• THE PROBLEM: Using the data below, return the stretch from the line that contains "counted; this method missed its lab check" through the line that contains "EA 5.74 eV \\", both included, exactly as it stands and nothing beyond it.

-- Opening Marker --

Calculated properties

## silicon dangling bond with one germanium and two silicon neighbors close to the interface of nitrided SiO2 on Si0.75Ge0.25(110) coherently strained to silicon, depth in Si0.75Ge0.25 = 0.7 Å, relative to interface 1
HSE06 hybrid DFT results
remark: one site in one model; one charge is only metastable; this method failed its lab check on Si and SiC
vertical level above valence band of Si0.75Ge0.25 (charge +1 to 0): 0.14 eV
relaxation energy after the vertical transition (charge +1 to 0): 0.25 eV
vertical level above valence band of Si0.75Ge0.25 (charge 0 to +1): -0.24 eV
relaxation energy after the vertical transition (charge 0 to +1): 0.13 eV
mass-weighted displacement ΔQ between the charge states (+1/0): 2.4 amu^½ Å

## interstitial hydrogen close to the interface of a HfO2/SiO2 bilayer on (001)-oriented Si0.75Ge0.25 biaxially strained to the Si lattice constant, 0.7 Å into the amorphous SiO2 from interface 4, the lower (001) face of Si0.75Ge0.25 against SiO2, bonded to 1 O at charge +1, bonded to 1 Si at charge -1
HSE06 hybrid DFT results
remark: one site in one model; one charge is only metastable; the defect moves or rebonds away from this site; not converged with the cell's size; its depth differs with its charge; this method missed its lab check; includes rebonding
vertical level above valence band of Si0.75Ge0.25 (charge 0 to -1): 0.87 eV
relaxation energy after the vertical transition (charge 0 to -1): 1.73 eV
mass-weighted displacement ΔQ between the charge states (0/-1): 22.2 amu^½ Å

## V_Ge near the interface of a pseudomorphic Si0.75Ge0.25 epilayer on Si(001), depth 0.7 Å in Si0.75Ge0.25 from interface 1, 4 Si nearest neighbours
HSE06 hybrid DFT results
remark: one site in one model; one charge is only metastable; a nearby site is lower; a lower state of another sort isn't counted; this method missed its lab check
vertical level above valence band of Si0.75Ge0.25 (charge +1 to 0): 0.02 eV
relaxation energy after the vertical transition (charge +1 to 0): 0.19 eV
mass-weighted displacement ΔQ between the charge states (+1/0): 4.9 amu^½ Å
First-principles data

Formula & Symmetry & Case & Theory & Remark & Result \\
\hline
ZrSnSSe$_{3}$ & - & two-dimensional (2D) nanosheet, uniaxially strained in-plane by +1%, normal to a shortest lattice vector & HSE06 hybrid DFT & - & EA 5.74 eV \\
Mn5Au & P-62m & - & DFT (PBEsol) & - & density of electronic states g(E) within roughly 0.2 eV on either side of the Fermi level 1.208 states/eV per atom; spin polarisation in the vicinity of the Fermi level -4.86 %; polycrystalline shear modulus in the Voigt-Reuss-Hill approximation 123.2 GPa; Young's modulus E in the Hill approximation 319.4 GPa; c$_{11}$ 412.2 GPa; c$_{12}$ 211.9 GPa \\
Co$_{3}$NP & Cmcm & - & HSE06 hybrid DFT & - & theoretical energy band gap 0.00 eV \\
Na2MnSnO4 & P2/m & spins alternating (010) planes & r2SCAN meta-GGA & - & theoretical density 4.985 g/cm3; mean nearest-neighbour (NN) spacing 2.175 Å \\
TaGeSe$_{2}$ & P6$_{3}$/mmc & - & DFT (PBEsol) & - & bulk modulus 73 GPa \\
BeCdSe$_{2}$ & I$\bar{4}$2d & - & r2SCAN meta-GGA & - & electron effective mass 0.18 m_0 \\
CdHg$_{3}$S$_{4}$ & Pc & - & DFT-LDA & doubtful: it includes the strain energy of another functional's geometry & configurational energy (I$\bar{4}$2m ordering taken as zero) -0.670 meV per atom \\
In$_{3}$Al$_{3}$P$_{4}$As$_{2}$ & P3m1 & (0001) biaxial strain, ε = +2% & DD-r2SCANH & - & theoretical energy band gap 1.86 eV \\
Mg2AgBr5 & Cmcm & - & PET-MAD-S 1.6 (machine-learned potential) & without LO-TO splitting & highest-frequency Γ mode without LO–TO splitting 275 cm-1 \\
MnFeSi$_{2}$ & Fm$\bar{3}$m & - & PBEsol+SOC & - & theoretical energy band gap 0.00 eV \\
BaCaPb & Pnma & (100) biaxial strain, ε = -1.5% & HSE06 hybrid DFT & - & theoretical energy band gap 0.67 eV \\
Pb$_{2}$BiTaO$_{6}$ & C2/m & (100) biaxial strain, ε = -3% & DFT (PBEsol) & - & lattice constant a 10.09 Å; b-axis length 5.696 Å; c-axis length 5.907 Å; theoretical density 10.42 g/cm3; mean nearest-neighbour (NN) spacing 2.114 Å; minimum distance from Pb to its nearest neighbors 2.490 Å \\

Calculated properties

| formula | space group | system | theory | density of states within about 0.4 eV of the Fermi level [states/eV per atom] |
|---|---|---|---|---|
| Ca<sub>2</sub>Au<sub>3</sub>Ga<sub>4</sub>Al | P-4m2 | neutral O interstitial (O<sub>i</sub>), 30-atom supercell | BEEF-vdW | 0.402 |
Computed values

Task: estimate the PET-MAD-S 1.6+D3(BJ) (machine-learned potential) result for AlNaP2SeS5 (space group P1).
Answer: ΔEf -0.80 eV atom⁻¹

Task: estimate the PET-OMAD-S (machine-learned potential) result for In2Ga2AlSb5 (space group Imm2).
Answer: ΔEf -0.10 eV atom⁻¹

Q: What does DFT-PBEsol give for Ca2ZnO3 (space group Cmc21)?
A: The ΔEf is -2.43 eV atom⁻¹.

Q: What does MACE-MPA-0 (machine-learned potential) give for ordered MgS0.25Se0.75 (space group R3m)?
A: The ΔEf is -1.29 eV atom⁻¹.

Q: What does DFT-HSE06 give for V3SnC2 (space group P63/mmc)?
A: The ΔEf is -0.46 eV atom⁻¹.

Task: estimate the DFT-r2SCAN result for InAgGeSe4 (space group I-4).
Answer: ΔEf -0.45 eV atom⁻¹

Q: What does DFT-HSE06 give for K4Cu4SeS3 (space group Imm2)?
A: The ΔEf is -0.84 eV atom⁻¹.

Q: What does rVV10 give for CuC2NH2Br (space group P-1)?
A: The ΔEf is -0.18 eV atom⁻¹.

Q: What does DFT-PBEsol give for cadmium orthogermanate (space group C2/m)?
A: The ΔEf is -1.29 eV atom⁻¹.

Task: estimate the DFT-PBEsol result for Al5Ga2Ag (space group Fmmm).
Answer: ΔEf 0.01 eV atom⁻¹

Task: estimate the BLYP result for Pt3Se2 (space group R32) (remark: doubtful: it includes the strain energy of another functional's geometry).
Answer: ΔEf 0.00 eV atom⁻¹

-- Closing Marker --

• COMPLETED TASK:
remark: one site in one model; one charge is only metastable; a nearby site is lower; a lower state of another sort isn't counted; this method missed its lab check
vertical level above valence band of Si0.75Ge0.25 (charge +1 to 0): 0.02 eV
relaxation energy after the vertical transition (charge +1 to 0): 0.19 eV
mass-weighted displacement ΔQ between the charge states (+1/0): 4.9 amu^½ Å
First-principles data

Formula & Symmetry & Case & Theory & Remark & Result \\
\hline
ZrSnSSe$_{3}$ & - & two-dimensional (2D) nanosheet, uniaxially strained in-plane by +1%, normal to a shortest lattice vector & HSE06 hybrid DFT & - & EA 5.74 eV \\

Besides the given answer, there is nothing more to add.